_To do:_
Write out, from the entries below, exactly the lines that run between the lines holding "O 3.464 6.903 5.008" and "O 6.375 2.404 7.532", inclusive, and stop there.
Records for the exercise Start Marker
O 2.381 5.448 9.609
O 1.954 0.771 9.956
Ga 10.735 8.688 10.035
O 9.922 0.987 10.052
O 7.185 2.016 10.051
O 8.956 9.311 10.14
In 6.33 6.617 10.202
O 8.873 4.149 10.452
O 6.429 8.815 10.476
O 1.364 7.843 10.609
Ga 9.562 5.865 10.693
Ga 4.879 9.887 10.67
O 4.847 0.709 10.762
O 1.135 3.128 10.757
Ga 8.31 0.91 11.01
Zn 0.512 0.445 11.158
In 3.316 1.984 11.212
O 8.15 6.845 11.196
Ga 1.846 4.787 11.421
Zn 7.194 3.453 11.526
O 3.545 4.011 11.689
O 10.984 5.314 11.691
Ga 7.954 8.789 11.697
O 5.056 6.688 11.855
O 0.091 9.603 11.862
In 10.256 3.137 12.02
O 7.694 10.663 12.21
O 4.516 9.378 12.382
O 8.318 2.096 12.489
Ga 4.722 5.068 12.526
Ga 1.138 8.038 12.502
O 10.948 1.286 12.818
O 2.11 6.317 12.832
O 2.775 0.922 12.915
O 6.238 4.139 12.959
Zn 5.678 8.056 13.186
O 1.274 3.71 13.331
O 10.581 7.4 13.396
O 7.582 8.23 13.387
Zn 10.345 10.405 13.464
Zn 3.45 10.216 13.632
O 9.697 4.195 13.811
Hf 0.243 5.515 13.873
Hf 7.394 0.807 14.08
Hf 1.531 1.924 14.104
O 2.099 8.622 14.062
O 4.295 5.243 14.373
Zn 8.906 7.431 14.536
O 5.7 2.028 14.687
Hf 3.165 6.92 14.712
O 8.903 10.68 14.737
Hf 5.747 4.021 15.026
O 4.9 7.949 14.962
O 0.515 10.817 15.049
O 8.434 2.14 15.337
O 6.101 10.622 15.262
O 1.647 5.665 15.378
O 2.995 2.431 15.492
O 3.287 10.577 15.527
O 7.328 5.073 15.584
O 10.057 5.959 15.612
O 0.351 2.22 15.754
Hf 9.127 4.086 15.81
Hf 9.911 0.858 16.112
Hf 4.574 1.001 16.101
Hf 1.546 9.474 16.143
O 7.922 7.88 16.156
Hf 6.145 8.87 16.41
O 2.677 7.683 16.598
O 10.968 8.125 16.694
O 5.394 3.951 17.008
Hf 1.799 3.008 17.144
O 10.935 4.136 17.069
Hf 0.663 6.225 17.081
O 5.449 7.196 17.542
O 10.086 10.396 17.509
O 5.924 1.224 17.603
O 8.418 4.28 17.722
Hf 9.108 8.507 17.727
Hf 6.832 5.643 17.784
O 9.482 1.839 17.897
O 3.467 1.891 17.883
O 4.914 9.726 17.919
O 7.463 9.712 17.888
O 2.097 10.128 17.888
O 2.166 4.834 18.025
Hf 3.666 8.088 18.416
O 1.014 1.82 18.571
O 8.217 6.859 18.678
Hf 5.249 2.867 18.782
Hf 10.026 3.654 18.904
O 10.729 5.773 18.916
O 1.625 7.515 18.963
Hf 6.351 10.945 19.189
Hf 10.001 0.415 19.27
Hf 2.626 0.529 19.311
O 6.03 4.802 19.398
O 10.106 8.457 19.535
O 3.813 6.501 19.69
O 6.872 2.12 19.803
Hf 1.75 5.623 19.92
O 4.589 0.953 19.981
O 3.201 9.431 20.067
O 8.285 10.811 20.126
O 0.717 10.806 20.196
O 8.826 4.537 20.278
O 4.138 3.471 20.406
O 0.688 3.911 20.354
Hf 9.427 6.519 20.44
O 9.804 2.088 20.483
Hf 0.951 8.779 20.464
O 6.064 9.731 20.912
O 2.328 1.617 21.141
Hf 4.734 5.343 21.162
Hf 7.61 3.241 21.291
O 0.376 6.828 21.262
O 7.992 7.677 21.317
Hf 0.521 2.293 21.536
O 2.625 5.608 21.741
Hf 4.313 9.008 21.83
Hf 7.981 9.62 21.801
O 10.122 9.473 21.93
Hf 4.19 2.061 21.958
O 6.635 4.893 21.967
O 5.269 7.179 22.03
O 2.241 8.467 22.132
O 6.207 2.111 22.539
O 9.136 5.733 22.497
O 4.182 10.968 22.471
O 4.248 4.005 22.875
O 8.689 2.815 22.967
Hf 7.236 6.646 22.973
Hf 1.597 6.792 23.054
O 0.452 3.438 23.159
O 0.407 0.884 23.265
O 7.181 8.676 23.537
O 8.508 10.82 23.487
Hf 10.49 10.168 23.697
Hf 9.639 4.388 23.903
O 3.177 1.755 23.967
O 0.341 8.285 24.012
O 4.277 8.953 23.971
O 3.089 6.38 24.344
Hf 7.143 2.185 24.413
Hf 3.985 10.909 24.435
O 0.303 5.811 24.504
O 5.807 5.96 24.454
Hf 1.274 2.141 24.673
Hf 4.119 4.514 24.77
O 8.459 6.517 24.797
O 5.974 0.324 24.886
O 8.017 3.908 25.091
Hf 7.457 9.925 25.204
O 2.151 10.438 25.162
Hf 4.623 7.461 25.312
O 5.441 3.048 25.402
Hf 10.168 7.354 25.39
O 10.678 3.497 25.543
O 2.328 3.805 25.463
O 9.512 9.392 25.459
O 8.229 1.255 25.897
Zn 7.092 5.403 25.894

A reaction's end (Ga30HHf40In10O159Zn20, charge +1), relaxed in r2SCAN:
260
Lattice="11 0 0 0 11 0 0 0 25.96" pbc="T T T"
Ga 0.958 4.767 0.173
O 3.285 8.198 0.323
O 4.561 5.694 0.37
O 0.575 1.193 0.515
Ga 1.808 9.429 0.515
H 3.951 8.884 0.677
O 10.463 5.884 0.961
O 0.298 8.375 0.995
In 9.787 2.347 1.106
Zn 5.013 2.264 1.172
O 7.618 9.842 1.331
O 1.944 5.475 1.598
Zn 6.959 7.743 1.733
Zn 7.389 0.788 1.752
O 7.2 5.633 1.83
In 9.66 9.646 1.888
In 3.722 6.607 2.061
O 1.659 10.37 2.091
Ga 1.554 1.251 2.188
O 3.394 1.934 2.174
O 6.61 2.616 2.194
Ga 4.786 9.869 2.206
Ga 0.718 6.785 2.274
O 8.869 7.643 2.344
O 0.815 3.008 2.389
O 9.386 0.79 2.505
O 9.236 3.747 2.643
Ga 9.005 5.657 2.561
Zn 2.687 3.776 2.762
O 5.263 7.894 2.833
Zn 6.077 4.395 2.894
O 2.106 7.818 2.899
O 5.965 0.187 3.084
O 4.256 4.883 3.373
O 10.747 5.872 3.544
Ga 2.033 9.52 3.732
Zn 4.223 0.976 3.809
Zn 8.028 2.727 3.822
Ga 0.138 4.051 3.815
O 3.829 10.002 3.924
O 10.097 9.58 3.977
O 1.296 0.755 4.116
O 8.363 5.938 4.385
In 10.211 0.652 4.536
O 1.885 4.226 4.597
In 8.924 7.932 4.553
Ga 6.835 10.648 4.585
Ga 5.264 7.887 4.715
O 6.992 8.861 4.733
O 6.613 3.675 4.836
O 8.129 0.989 5.019
O 10.23 2.941 5.016
O 3.464 6.903 5.008
O 3.769 2.063 5.25
Ga 3.413 5.069 5.176
O 1.578 9.138 5.496
Ga 7.24 5.221 5.587
O 5.946 6.476 5.691
In 1.987 1.357 6.017
O 5.931 0.269 6.054
Zn 5.158 2.975 6.137
Ga 2.759 7.997 6.271
O 9.695 7.913 6.496
O 4.561 8.67 6.474
O 10.886 0.302 6.577
Zn 0.022 9.29 6.65
Ga 10.458 3.397 6.789
O 4.129 4.547 6.832
Ga 7.527 1.117 6.852
Ga 4.758 10.385 7.139
O 1.089 2.704 7.308
O 10.511 5.134 7.344
O 7.919 5.188 7.304
O 3.019 -0.001 7.353
Zn 5.669 7.212 7.412
O 6.375 2.404 7.532
O 9.136 2.289 7.594
Ga 9.115 6.619 7.656
O 1.96 7.472 7.817
O 8.352 10.727 7.817
Ga 9.992 0.566 8.243
O 7.395 7.636 8.275
Zn 0.893 5.874 8.353
In 7.747 3.611 8.698
O 0.364 9.843 8.674
O 5.785 10.457 8.658
Ga 4.228 4.666 8.773
O 4.532 6.635 8.886
Ga 7.444 9.418 8.888
Ga 2.188 10.344 8.882
Zn 1.757 2.674 9.036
Records for the exercise End Marker
_Problem solution:_
O 3.464 6.903 5.008
O 3.769 2.063 5.25
Ga 3.413 5.069 5.176
O 1.578 9.138 5.496
Ga 7.24 5.221 5.587
O 5.946 6.476 5.691
In 1.987 1.357 6.017
O 5.931 0.269 6.054
Zn 5.158 2.975 6.137
Ga 2.759 7.997 6.271
O 9.695 7.913 6.496
O 4.561 8.67 6.474
O 10.886 0.302 6.577
Zn 0.022 9.29 6.65
Ga 10.458 3.397 6.789
O 4.129 4.547 6.832
Ga 7.527 1.117 6.852
Ga 4.758 10.385 7.139
O 1.089 2.704 7.308
O 10.511 5.134 7.344
O 7.919 5.188 7.304
O 3.019 -0.001 7.353
Zn 5.669 7.212 7.412
O 6.375 2.404 7.532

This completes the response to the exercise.